▸ WHAT IS BEING ASKED
Which lines run from the one containing "Calculations on a neutral O" through the end of the entries? Restate them word for word, and only those.

▸ Records contained in a dataset
::::

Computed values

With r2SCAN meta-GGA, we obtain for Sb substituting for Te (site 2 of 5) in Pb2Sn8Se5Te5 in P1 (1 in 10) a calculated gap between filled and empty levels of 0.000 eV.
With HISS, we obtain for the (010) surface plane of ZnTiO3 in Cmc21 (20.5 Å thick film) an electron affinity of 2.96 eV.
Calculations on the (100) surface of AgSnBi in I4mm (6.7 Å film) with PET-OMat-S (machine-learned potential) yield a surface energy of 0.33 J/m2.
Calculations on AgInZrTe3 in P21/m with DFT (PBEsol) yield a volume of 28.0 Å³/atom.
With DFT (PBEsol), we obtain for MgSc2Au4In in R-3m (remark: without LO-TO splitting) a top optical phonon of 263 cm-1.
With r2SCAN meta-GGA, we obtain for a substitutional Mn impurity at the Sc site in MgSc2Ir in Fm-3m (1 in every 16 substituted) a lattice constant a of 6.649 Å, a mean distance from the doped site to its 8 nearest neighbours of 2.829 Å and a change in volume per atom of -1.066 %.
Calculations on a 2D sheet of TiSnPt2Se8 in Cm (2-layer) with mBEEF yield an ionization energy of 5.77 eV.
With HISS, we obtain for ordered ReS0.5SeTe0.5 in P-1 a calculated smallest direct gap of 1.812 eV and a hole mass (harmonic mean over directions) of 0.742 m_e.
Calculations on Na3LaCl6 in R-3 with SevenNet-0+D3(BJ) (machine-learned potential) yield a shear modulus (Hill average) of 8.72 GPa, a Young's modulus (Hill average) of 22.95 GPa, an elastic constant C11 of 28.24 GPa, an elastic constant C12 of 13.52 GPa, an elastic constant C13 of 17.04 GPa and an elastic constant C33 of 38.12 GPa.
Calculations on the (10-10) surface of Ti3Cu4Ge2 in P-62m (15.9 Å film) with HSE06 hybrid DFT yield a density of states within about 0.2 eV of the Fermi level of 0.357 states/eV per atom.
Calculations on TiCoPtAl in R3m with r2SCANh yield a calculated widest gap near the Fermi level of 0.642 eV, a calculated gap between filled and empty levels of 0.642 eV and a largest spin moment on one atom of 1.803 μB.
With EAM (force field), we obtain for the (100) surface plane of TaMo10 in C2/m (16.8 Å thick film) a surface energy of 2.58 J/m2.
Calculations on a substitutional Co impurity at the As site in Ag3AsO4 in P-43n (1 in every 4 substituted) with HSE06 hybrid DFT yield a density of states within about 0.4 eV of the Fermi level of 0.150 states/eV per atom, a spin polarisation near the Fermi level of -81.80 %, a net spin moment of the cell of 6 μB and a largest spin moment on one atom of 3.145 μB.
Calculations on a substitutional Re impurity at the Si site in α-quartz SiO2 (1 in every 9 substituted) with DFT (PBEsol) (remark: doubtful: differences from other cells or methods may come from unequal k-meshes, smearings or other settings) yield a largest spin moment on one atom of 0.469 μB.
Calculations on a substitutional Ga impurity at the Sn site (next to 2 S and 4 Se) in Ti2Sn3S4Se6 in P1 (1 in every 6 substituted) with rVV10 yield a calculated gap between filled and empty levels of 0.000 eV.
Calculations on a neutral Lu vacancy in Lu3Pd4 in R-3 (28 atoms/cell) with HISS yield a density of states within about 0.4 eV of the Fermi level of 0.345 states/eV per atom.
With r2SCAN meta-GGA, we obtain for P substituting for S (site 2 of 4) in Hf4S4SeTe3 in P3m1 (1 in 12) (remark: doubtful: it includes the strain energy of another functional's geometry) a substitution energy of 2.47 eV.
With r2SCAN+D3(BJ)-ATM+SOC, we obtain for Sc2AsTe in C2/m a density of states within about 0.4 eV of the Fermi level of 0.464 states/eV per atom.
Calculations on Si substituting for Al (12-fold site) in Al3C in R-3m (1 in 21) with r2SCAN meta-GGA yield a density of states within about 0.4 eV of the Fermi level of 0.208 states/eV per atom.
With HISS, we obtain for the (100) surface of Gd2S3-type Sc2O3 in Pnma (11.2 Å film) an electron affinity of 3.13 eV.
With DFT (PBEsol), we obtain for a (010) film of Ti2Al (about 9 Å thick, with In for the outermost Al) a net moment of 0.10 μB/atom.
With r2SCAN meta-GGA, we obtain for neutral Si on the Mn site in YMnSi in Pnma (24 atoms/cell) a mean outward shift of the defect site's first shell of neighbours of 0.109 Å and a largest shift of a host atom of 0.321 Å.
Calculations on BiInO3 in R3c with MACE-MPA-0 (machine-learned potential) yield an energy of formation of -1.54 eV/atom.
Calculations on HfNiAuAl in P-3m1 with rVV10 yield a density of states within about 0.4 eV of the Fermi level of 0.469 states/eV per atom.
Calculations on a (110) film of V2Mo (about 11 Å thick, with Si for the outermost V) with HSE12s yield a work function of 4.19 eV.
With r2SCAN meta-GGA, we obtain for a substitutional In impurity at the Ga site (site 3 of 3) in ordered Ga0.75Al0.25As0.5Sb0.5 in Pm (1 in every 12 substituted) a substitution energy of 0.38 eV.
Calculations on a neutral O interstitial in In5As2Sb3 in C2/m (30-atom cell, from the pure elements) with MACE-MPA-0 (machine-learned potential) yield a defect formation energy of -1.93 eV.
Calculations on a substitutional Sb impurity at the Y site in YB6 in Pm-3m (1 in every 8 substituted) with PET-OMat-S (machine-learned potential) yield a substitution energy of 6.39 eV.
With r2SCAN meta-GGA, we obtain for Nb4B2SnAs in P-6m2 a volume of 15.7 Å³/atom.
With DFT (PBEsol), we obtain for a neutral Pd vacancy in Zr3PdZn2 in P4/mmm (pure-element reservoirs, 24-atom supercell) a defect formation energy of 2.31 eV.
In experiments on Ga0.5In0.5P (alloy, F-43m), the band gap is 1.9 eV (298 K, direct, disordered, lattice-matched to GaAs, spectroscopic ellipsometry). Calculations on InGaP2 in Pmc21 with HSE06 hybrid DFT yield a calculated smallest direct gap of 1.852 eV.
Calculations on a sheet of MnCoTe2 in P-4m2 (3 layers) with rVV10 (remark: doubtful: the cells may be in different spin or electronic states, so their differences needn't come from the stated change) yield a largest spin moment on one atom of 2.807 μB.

::::

▸ EXERCISE OUTPUT
Calculations on a neutral O interstitial in In5As2Sb3 in C2/m (30-atom cell, from the pure elements) with MACE-MPA-0 (machine-learned potential) yield a defect formation energy of -1.93 eV.
Calculations on a substitutional Sb impurity at the Y site in YB6 in Pm-3m (1 in every 8 substituted) with PET-OMat-S (machine-learned potential) yield a substitution energy of 6.39 eV.
With r2SCAN meta-GGA, we obtain for Nb4B2SnAs in P-6m2 a volume of 15.7 Å³/atom.
With DFT (PBEsol), we obtain for a neutral Pd vacancy in Zr3PdZn2 in P4/mmm (pure-element reservoirs, 24-atom supercell) a defect formation energy of 2.31 eV.
In experiments on Ga0.5In0.5P (alloy, F-43m), the band gap is 1.9 eV (298 K, direct, disordered, lattice-matched to GaAs, spectroscopic ellipsometry). Calculations on InGaP2 in Pmc21 with HSE06 hybrid DFT yield a calculated smallest direct gap of 1.852 eV.
Calculations on a sheet of MnCoTe2 in P-4m2 (3 layers) with rVV10 (remark: doubtful: the cells may be in different spin or electronic states, so their differences needn't come from the stated change) yield a largest spin moment on one atom of 2.807 μB.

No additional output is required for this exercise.